TASK GOAL:
Copy out each line of the material in which the word "materials" can be found.
:: RECORDS PROVIDED
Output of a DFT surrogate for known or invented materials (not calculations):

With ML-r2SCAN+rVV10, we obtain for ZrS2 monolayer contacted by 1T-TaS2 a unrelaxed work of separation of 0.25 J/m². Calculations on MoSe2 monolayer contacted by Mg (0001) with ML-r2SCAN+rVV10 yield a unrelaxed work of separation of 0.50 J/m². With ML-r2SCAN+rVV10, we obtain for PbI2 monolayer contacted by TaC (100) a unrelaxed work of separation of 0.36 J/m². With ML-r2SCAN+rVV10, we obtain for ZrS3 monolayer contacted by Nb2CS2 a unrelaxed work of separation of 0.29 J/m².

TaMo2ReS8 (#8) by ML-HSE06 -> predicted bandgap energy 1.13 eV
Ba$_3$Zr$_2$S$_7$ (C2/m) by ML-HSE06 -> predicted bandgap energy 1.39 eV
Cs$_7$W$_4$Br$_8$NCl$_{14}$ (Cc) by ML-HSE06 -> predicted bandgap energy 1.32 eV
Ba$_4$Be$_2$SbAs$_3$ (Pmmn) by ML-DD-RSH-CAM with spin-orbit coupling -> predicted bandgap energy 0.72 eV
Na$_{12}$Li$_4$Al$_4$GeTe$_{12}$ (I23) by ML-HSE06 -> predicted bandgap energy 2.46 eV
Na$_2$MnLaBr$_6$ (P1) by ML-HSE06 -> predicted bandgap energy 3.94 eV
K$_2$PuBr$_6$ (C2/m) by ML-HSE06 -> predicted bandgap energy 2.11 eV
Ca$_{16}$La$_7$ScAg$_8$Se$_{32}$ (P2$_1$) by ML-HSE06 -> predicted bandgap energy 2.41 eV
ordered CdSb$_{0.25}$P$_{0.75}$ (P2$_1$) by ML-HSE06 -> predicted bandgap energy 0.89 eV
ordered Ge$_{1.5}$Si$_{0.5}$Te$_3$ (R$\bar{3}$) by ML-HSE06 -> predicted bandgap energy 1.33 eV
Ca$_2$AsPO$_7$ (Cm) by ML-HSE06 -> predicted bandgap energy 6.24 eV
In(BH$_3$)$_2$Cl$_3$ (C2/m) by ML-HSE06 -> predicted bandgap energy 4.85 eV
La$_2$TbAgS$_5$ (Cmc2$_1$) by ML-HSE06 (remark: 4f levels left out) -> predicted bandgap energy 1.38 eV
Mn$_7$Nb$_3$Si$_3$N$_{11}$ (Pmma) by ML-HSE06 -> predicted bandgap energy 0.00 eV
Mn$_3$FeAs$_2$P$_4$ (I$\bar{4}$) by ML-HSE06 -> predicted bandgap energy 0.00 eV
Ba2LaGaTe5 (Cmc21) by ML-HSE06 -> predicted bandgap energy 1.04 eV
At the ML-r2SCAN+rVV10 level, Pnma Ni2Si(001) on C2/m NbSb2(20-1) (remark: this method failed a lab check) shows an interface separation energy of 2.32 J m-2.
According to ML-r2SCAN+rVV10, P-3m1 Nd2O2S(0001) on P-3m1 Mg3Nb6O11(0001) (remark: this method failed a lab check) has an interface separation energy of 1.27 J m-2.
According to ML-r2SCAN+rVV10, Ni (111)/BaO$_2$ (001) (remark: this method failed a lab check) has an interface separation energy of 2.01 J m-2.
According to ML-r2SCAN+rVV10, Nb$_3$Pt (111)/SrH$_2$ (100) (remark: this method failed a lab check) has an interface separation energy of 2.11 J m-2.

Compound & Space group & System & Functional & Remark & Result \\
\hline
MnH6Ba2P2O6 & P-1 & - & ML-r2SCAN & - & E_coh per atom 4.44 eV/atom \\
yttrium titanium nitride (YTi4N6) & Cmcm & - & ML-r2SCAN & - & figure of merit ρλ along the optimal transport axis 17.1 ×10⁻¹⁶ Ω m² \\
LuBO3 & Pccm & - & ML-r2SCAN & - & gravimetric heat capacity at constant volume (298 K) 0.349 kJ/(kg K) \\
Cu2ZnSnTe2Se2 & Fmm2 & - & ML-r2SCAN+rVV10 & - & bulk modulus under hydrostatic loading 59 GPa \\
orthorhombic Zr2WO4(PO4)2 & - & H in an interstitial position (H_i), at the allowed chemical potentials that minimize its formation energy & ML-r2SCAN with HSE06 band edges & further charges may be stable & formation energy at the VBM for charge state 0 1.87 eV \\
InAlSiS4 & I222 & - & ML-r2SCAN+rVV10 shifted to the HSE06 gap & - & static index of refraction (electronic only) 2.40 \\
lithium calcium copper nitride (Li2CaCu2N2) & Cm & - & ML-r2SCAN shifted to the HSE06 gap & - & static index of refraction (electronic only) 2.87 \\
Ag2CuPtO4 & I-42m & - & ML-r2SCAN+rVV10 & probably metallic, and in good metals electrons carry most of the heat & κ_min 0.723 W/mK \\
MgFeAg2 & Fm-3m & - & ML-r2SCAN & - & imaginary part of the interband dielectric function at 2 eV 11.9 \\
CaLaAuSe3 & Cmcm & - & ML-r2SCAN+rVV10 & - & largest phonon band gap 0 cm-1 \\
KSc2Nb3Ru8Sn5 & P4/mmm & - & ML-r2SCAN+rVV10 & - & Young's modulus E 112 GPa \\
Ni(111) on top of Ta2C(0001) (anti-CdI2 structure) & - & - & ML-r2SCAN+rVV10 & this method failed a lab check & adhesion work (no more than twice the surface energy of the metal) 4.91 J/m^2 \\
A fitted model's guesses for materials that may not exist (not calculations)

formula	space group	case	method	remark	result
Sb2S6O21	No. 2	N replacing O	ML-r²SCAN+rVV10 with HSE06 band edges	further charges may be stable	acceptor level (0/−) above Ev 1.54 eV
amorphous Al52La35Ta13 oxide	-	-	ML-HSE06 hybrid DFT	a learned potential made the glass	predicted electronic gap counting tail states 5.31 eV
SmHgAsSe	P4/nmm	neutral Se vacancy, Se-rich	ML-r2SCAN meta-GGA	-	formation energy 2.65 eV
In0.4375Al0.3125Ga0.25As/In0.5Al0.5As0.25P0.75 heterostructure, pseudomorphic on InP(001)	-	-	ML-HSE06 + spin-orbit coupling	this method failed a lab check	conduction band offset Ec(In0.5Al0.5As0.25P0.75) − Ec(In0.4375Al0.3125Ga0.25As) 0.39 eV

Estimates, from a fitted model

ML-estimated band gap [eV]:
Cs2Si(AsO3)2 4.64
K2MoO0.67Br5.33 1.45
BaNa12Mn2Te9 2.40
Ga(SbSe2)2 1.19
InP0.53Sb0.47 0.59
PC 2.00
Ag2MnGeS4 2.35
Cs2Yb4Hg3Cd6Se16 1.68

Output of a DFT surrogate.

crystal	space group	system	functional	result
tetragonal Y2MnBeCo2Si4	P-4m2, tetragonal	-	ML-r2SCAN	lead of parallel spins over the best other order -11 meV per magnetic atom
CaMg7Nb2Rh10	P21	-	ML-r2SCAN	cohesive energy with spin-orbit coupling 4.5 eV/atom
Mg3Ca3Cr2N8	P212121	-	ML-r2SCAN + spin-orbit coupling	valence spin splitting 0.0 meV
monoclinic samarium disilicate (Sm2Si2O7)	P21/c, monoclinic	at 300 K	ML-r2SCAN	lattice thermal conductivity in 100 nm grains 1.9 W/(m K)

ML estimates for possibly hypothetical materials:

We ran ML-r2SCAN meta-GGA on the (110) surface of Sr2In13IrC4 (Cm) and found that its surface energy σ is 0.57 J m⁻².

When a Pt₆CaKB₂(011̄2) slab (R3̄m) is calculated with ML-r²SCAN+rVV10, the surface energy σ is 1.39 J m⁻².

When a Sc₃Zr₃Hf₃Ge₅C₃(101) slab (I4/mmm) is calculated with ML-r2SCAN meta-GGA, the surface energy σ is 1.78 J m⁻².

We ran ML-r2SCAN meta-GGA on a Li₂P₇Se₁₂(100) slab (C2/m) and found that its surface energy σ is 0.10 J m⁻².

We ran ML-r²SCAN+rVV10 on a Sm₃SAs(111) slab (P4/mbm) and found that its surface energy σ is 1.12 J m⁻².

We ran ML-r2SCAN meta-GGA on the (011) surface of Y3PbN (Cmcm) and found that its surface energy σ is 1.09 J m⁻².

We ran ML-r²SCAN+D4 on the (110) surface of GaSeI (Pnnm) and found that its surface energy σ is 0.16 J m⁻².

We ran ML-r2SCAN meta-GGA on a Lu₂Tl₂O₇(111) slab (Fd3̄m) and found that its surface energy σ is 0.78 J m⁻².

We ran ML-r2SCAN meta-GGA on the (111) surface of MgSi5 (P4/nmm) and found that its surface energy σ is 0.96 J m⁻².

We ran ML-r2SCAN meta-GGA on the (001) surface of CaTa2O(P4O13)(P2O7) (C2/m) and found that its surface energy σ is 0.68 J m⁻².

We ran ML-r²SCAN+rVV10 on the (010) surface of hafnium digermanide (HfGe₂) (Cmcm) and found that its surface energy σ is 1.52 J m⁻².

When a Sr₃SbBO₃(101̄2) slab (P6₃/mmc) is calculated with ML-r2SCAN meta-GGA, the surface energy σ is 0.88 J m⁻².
::::
:: RECORDS PROVIDED
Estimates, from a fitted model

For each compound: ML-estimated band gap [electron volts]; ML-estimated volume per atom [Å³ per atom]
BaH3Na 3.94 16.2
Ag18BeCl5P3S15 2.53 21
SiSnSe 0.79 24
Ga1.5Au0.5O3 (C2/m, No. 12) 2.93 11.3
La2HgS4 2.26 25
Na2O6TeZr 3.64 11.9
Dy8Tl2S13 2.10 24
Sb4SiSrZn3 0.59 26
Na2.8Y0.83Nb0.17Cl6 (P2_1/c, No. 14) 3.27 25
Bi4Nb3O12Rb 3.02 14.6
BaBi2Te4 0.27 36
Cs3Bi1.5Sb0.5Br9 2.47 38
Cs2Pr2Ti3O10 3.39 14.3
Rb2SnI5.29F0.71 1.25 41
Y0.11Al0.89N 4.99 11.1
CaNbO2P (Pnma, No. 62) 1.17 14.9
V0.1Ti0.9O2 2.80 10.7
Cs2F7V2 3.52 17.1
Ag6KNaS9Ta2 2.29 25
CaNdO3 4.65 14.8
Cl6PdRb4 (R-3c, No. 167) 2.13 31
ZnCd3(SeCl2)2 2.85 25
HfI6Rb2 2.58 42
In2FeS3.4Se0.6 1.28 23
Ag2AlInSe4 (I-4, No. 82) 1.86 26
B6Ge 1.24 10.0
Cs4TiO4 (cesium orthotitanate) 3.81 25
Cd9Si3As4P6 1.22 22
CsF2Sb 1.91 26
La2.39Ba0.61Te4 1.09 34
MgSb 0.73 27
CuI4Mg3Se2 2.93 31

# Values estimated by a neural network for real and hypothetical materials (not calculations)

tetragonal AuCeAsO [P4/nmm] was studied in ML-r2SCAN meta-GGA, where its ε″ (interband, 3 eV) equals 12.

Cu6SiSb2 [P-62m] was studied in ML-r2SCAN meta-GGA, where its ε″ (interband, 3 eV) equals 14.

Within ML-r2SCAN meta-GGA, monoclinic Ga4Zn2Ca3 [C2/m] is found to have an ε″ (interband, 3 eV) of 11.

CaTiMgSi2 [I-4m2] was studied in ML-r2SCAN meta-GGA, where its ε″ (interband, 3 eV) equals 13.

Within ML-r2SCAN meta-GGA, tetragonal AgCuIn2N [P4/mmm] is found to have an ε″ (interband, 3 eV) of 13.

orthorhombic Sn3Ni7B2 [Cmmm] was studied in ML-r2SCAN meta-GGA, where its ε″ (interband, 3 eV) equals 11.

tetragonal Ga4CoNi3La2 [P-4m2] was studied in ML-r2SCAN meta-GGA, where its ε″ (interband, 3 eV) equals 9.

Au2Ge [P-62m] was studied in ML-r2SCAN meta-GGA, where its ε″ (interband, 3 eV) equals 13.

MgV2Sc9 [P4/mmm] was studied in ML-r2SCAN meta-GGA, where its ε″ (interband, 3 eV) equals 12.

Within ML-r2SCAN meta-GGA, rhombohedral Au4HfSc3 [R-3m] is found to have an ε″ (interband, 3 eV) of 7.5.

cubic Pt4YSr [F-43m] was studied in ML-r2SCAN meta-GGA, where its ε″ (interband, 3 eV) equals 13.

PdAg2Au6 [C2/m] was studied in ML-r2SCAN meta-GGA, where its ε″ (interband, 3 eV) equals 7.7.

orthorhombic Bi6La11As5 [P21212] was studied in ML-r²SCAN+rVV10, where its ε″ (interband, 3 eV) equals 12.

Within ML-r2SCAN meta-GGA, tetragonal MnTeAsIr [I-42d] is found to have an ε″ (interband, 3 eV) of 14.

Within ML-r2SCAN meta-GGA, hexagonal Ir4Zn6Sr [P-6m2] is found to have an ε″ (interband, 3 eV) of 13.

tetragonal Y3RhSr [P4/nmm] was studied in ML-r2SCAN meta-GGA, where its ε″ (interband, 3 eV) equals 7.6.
::::
FINAL ANSWER:
Output of a DFT surrogate for known or invented materials (not calculations):
A fitted model's guesses for materials that may not exist (not calculations)
ML estimates for possibly hypothetical materials:
# Values estimated by a neural network for real and hypothetical materials (not calculations)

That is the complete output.